→ **What you are asked to do**:
For the entries below, repeat exactly each line starting with the one that contains "0.472 m_e |" and going on through the one that contains "1.714 m_e |", and no others.

+---+

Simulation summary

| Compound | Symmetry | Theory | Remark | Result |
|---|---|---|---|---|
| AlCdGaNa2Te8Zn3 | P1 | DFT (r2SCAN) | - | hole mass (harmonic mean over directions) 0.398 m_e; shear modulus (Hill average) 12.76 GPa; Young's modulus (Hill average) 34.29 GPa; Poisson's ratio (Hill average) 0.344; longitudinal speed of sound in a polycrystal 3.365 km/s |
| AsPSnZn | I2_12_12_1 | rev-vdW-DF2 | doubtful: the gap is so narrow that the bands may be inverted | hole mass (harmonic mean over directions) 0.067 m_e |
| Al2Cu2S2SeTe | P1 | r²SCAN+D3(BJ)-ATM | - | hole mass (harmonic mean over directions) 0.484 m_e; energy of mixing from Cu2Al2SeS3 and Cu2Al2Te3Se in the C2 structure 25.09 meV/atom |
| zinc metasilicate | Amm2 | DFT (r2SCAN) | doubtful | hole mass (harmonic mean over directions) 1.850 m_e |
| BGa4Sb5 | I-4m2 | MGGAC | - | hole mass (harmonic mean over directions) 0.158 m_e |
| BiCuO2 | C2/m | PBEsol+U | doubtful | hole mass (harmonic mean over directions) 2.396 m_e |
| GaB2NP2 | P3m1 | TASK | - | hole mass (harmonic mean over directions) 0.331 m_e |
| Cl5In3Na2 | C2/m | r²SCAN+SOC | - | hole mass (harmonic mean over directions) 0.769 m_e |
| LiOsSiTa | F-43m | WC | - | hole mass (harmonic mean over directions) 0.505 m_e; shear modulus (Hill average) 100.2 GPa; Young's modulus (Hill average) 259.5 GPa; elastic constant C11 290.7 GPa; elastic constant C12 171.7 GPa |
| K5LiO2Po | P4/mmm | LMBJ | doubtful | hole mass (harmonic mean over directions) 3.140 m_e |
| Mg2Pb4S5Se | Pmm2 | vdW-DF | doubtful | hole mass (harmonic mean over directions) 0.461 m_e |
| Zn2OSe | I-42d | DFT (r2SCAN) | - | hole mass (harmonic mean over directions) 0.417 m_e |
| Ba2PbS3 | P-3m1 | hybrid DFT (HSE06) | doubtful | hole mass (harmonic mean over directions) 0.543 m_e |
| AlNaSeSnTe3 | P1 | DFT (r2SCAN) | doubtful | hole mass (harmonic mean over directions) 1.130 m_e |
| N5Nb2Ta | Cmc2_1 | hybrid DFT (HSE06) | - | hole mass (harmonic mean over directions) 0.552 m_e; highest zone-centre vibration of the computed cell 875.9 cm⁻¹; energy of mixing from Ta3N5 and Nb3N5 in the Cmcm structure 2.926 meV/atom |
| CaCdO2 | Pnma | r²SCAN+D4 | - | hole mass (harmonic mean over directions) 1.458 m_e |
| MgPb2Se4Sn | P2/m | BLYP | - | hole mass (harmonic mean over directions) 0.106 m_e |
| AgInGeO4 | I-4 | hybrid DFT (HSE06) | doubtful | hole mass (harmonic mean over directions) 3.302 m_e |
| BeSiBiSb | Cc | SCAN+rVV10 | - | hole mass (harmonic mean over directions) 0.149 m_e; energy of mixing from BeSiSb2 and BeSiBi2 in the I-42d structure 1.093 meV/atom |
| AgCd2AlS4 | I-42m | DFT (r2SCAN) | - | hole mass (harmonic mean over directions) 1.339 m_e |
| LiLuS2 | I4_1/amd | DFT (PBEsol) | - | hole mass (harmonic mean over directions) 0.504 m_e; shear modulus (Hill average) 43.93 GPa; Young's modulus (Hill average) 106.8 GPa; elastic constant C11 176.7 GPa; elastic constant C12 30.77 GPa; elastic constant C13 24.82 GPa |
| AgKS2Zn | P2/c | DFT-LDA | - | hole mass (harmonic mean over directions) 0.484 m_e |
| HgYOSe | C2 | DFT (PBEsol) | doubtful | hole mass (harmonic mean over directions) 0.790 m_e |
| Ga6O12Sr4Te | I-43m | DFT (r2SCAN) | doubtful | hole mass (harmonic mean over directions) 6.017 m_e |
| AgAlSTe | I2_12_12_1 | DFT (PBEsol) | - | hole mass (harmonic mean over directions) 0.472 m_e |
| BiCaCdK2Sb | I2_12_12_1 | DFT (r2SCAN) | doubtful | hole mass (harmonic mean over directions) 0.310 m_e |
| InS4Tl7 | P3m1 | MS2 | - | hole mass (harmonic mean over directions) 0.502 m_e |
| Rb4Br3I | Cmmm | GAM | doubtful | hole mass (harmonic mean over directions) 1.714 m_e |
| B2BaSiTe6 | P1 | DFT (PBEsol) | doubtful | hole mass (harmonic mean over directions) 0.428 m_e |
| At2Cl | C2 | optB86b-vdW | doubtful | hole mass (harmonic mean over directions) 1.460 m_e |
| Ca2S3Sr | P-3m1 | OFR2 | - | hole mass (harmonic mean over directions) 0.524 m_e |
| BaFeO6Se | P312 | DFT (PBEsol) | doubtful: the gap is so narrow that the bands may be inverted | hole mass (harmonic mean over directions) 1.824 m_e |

+---+

→ **Answer box**:
| AgAlSTe | I2_12_12_1 | DFT (PBEsol) | - | hole mass (harmonic mean over directions) 0.472 m_e |
| BiCaCdK2Sb | I2_12_12_1 | DFT (r2SCAN) | doubtful | hole mass (harmonic mean over directions) 0.310 m_e |
| InS4Tl7 | P3m1 | MS2 | - | hole mass (harmonic mean over directions) 0.502 m_e |
| Rb4Br3I | Cmmm | GAM | doubtful | hole mass (harmonic mean over directions) 1.714 m_e |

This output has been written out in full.